Task item >> In the listing below, identify each line with the word "stress" and return those lines.
####################
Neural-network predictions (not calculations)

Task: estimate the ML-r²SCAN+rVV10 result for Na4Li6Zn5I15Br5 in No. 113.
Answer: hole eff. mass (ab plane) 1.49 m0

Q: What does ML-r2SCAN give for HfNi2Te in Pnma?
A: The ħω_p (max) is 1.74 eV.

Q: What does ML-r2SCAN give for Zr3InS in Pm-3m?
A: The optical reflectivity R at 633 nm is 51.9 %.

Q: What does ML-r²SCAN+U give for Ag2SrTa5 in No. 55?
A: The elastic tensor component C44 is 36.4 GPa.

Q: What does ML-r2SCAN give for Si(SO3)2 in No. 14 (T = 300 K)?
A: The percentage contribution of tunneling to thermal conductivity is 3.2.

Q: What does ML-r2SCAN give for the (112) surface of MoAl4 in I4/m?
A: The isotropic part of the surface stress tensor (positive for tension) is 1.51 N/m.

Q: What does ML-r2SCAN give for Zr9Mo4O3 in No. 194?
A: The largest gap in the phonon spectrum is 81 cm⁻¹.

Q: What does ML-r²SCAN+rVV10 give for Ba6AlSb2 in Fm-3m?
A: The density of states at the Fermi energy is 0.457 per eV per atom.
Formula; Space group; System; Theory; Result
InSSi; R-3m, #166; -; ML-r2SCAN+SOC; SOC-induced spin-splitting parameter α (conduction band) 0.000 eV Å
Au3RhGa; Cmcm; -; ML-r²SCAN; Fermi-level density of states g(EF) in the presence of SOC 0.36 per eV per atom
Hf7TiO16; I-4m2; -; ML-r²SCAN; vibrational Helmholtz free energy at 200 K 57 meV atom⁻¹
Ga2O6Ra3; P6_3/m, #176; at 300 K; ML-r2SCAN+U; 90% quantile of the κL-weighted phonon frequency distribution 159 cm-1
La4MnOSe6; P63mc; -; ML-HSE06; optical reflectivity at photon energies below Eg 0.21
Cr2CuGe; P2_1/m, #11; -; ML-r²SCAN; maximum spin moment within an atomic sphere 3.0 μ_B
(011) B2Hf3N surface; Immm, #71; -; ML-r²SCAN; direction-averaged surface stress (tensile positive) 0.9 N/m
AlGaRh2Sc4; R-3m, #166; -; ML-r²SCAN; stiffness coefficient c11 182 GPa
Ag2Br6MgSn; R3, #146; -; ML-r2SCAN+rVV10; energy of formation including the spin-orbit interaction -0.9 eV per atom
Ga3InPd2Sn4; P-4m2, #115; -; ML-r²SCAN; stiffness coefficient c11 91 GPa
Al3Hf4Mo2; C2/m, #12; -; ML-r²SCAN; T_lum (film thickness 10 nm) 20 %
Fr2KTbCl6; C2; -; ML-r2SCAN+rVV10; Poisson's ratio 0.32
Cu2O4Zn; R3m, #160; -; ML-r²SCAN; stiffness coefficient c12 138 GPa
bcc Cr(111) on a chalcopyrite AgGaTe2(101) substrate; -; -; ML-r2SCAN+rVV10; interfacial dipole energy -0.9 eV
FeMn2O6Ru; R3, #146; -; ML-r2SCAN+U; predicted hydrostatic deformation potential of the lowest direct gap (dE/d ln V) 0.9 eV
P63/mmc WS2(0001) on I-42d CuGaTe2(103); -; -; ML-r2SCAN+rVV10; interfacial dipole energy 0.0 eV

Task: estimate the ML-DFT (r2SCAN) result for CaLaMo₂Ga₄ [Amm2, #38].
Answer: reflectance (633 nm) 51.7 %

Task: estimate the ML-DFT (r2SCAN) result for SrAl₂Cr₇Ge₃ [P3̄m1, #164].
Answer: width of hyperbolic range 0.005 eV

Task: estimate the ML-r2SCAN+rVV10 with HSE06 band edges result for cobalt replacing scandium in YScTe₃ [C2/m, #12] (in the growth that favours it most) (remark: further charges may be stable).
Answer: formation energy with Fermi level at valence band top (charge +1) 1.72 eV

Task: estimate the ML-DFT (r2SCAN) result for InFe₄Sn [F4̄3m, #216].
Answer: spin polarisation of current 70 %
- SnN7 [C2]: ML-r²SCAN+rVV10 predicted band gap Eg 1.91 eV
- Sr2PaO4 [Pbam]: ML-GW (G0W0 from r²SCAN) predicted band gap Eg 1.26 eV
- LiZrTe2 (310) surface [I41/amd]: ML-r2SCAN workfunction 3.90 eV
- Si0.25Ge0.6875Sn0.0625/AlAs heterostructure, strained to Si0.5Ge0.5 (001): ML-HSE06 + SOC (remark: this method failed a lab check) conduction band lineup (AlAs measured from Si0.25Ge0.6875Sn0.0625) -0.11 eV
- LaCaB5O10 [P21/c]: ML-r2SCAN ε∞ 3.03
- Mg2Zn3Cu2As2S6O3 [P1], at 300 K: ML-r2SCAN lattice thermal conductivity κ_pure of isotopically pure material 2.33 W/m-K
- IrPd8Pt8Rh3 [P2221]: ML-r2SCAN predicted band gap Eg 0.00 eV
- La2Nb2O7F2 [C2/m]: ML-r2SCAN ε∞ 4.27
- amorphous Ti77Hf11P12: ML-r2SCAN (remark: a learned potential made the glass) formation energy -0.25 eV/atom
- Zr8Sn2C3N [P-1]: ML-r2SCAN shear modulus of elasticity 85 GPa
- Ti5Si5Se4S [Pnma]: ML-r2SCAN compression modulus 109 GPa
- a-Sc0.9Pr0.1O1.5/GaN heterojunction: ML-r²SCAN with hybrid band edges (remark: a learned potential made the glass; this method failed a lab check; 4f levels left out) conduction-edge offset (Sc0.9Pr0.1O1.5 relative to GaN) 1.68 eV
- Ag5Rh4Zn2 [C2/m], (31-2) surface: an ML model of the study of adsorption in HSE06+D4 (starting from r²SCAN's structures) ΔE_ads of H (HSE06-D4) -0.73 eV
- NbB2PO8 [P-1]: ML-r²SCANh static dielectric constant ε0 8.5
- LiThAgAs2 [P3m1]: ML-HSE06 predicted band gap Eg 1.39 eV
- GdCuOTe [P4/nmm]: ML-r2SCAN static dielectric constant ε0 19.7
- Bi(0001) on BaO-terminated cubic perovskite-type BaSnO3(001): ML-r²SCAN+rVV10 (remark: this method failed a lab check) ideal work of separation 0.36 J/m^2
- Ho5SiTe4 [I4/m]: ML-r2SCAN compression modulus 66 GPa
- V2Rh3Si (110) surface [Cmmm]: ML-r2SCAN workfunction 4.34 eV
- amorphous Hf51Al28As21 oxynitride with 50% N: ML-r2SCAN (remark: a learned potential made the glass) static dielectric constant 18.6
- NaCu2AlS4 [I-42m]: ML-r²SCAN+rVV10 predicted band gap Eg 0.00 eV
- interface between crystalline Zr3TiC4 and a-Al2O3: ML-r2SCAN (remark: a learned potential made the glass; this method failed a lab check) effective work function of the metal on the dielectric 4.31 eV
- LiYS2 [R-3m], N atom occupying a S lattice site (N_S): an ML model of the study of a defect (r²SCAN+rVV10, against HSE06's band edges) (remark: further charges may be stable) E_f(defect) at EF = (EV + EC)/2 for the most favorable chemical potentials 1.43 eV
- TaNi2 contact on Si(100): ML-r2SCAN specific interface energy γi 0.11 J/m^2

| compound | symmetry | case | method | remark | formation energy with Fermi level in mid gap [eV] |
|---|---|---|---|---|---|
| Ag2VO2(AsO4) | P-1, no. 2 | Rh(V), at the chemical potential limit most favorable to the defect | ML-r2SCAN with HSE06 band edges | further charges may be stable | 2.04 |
####################
Reply to the exercise >>
A: The isotropic part of the surface stress tensor (positive for tension) is 1.51 N/m.
(011) B2Hf3N surface; Immm, #71; -; ML-r²SCAN; direction-averaged surface stress (tensile positive) 0.9 N/m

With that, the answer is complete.